Print each line exactly, beginning with the one where "defect -0.01 eV" appears and ending at the last line below.

------ AVAILABLE RECORDS

* reaction Ru(CH2CHCHCH2)(PhEt)* → Ru(CH2CHCHCH)(PhEt)* + H* on Ru(0001) precovered with 3.8 NH per nm², 1.59 nm² cell, PhEt: ethylbenzene: harmonic transition-state theory on RPBE//rev-vdW-DF2 (remark: may be too fast, as any rise to the separated fragments isn't counted; the reactant is unbound in this method, so this means little) lg(k_fwd/s⁻¹) at 200 °C 7.6, lg(k_fwd/s⁻¹) at 300 °C 8.5, lg(k_fwd/s⁻¹) at 400 °C 9.1
* amorphous mixed oxide of indium, gallium and zinc in the atomic proportions 1:3:6, Zn atom (bonded to 4 O; 2.98 Å from the defect) at an O vacancy holding one H (charge +1; as H on metal; the missing O was bonded to 1 In and 2 Zn; nearest metals Zn at 1.9 Å, In at 2.1 Å, Zn at 2.4 Å, Zn at 3.0 Å and Zn at 3.0 Å): HSE06 on r2SCAN geometries (remark: such values missed their lab check; a learned potential made the glass) ⁶⁷Zn quadrupole coupling C_Q (eQV_zz/h) -17.4 MHz
* third transition state in the aqueous oxidation of the Ge-Si bond of GeH(SiH3)2-SiH3 (a cluster model of SiGe) by HO2⁻, 3 further explicit waters, etchant at 1 mol/L, multistep oxidation; at this point: Ge-O forms and O-O breaks: B3LYP-D4/C-PCM Ge–Si distance to the leaving group 5.195 Å, abs(ν_imag) 414 cm^-1, d(Ge–O) of the forming bond 2.910 Å, ∠(incoming group···central atom–leaving group) 17 °
* Al (Fm3̄m), N-S pair, with N interstitial and S substituting off-center for Al,, supercell of 108 sites, d(N–S) = 4.54 Å, no host neighbors in common, CN(N–Al) = 4, CN(S–Al) = 3: RPBE on rescaled r2SCAN geometries (remark: not checked against measurements; takes r2SCAN's k-mesh correction, which is too large for this functional; may include binding to the vacancy beside S; may not be converged with the k-mesh) binding energy Eb (positive values indicate an attractive interaction) 0.094 eV
* CdTe (F4̄3m), slip by 1/2[11̄0] on the (111) plane, shuffle set, 2% biaxial tensile strain in the slip plane: PBEsol on r2SCAN geometries (remark: not checked against measurements) unstable stacking fault energy γ_usf with relaxation only normal to the slip plane 492 mJ/m²
* clean C54-TiSi₂(001), Ga atom (bonded to 3 C, and to Si and Ti of the surface) of intact adsorbed GaMe3, θ = 0.64 nm⁻²: r2SCAN ΔSCF on r2SCAN+rVV10 geometries (remark: its lab check passed, but had no case like this; the thin slab distorts; the surface is metastable, as it has a lower form; its calibration, in a metal, may not carry over; at best metastable, as a reacted form is lower) Ga 2p3/2 binding energy (referenced to the Fermi level, calibrated to one measured line) 1116.30 eV
* tetragonal SnO, H at the O position, chemical potentials referenced to the elemental phases: r2SCAN+rVV10 with HSE06 band edges (remark: an unsure finite-size correction; not checked against measurements) defect formation energy with EF halfway between the VBM and CBM 3.96 eV, stable charge state q at midgap EF 1 e
* an O vacancy with added N near the interface of amorphous SiO2 on amorphous InGaZnO4, 1.3 Å into the amorphous InGaZnO4 from interface 1: TASK (remark: one site in one model; the glass itself may hold the carrier; the passivant doesn't stay bonded at the defect; includes a wider rearrangement of the stack; the same calculation in HSE06 missed its lab check) Fermi level above the amorphous InGaZnO₄ VBM at which charge states +3 and 0 have equal formation energy 0.75 eV
* amorphous InGaZnO₄, O atom (bonded to 3 In and 1 Ga; 3.05 Å from the defect) at an O vacancy holding one H (charge -1; as H on metal; the missing O was bonded to 1 In and 3 Zn; nearest metals In at 1.4 Å, Zn at 2.2 Å, Zn at 2.4 Å, Zn at 3.0 Å and In at 3.2 Å): DFT (r2SCAN) (remark: not checked against measurements; a learned potential made the glass; metals trap two of the electrons, and in HSE06 such forms are almost never as stable as charge +1; includes a lasting rearrangement of the glass; without the cell's charged background, about 0.2 eV higher per unit of positive charge; with the core hole its sign may differ) initial-state oxygen 1s core-electron binding energy minus its mean value in the film without defects -0.22 eV, initial-state oxygen 1s core-electron binding energy minus that of the same atom without the defect -0.01 eV
* a regular Si-Si bond near the interface of nitrided SiO2 on Si(001), 1.2 Å into the Si from interface 1, total charge 0, reaction: Si-Si + H2S → Si-SH + H-Si: RPBE (remark: one path at one site in one model; not checked against measurements) Ea (forward) 2.25 eV, reverse activation energy 0.96 eV, ΔE = E_final − E_initial 1.29 eV
* gas-phase electron-impact dissociative ionization TiCl₂(NH₂)₂ + e⁻ → NH₂⁺ + TiCl₂(NH₂) + 2e⁻: PBE0-D3(BJ)//ωB97X-D3(BJ) (remark: not checked against measurements) thermochemical reaction threshold ΔE(0 K) 14.42 eV
* SiH₂CH₃(ads) → CH₃(ads) + SiH₂(ads) on NiSi₂(111) with Si termination: rev-vdW-DF2 (remark: not checked against measurements) reaction energy relative to isolated adsorbed species, without coadsorbate interactions -0.07 eV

------------

• _OUTPUT FOR THIS TASK_
* amorphous InGaZnO₄, O atom (bonded to 3 In and 1 Ga; 3.05 Å from the defect) at an O vacancy holding one H (charge -1; as H on metal; the missing O was bonded to 1 In and 3 Zn; nearest metals In at 1.4 Å, Zn at 2.2 Å, Zn at 2.4 Å, Zn at 3.0 Å and In at 3.2 Å): DFT (r2SCAN) (remark: not checked against measurements; a learned potential made the glass; metals trap two of the electrons, and in HSE06 such forms are almost never as stable as charge +1; includes a lasting rearrangement of the glass; without the cell's charged background, about 0.2 eV higher per unit of positive charge; with the core hole its sign may differ) initial-state oxygen 1s core-electron binding energy minus its mean value in the film without defects -0.22 eV, initial-state oxygen 1s core-electron binding energy minus that of the same atom without the defect -0.01 eV
* a regular Si-Si bond near the interface of nitrided SiO2 on Si(001), 1.2 Å into the Si from interface 1, total charge 0, reaction: Si-Si + H2S → Si-SH + H-Si: RPBE (remark: one path at one site in one model; not checked against measurements) Ea (forward) 2.25 eV, reverse activation energy 0.96 eV, ΔE = E_final − E_initial 1.29 eV
* gas-phase electron-impact dissociative ionization TiCl₂(NH₂)₂ + e⁻ → NH₂⁺ + TiCl₂(NH₂) + 2e⁻: PBE0-D3(BJ)//ωB97X-D3(BJ) (remark: not checked against measurements) thermochemical reaction threshold ΔE(0 K) 14.42 eV
* SiH₂CH₃(ads) → CH₃(ads) + SiH₂(ads) on NiSi₂(111) with Si termination: rev-vdW-DF2 (remark: not checked against measurements) reaction energy relative to isolated adsorbed species, without coadsorbate interactions -0.07 eV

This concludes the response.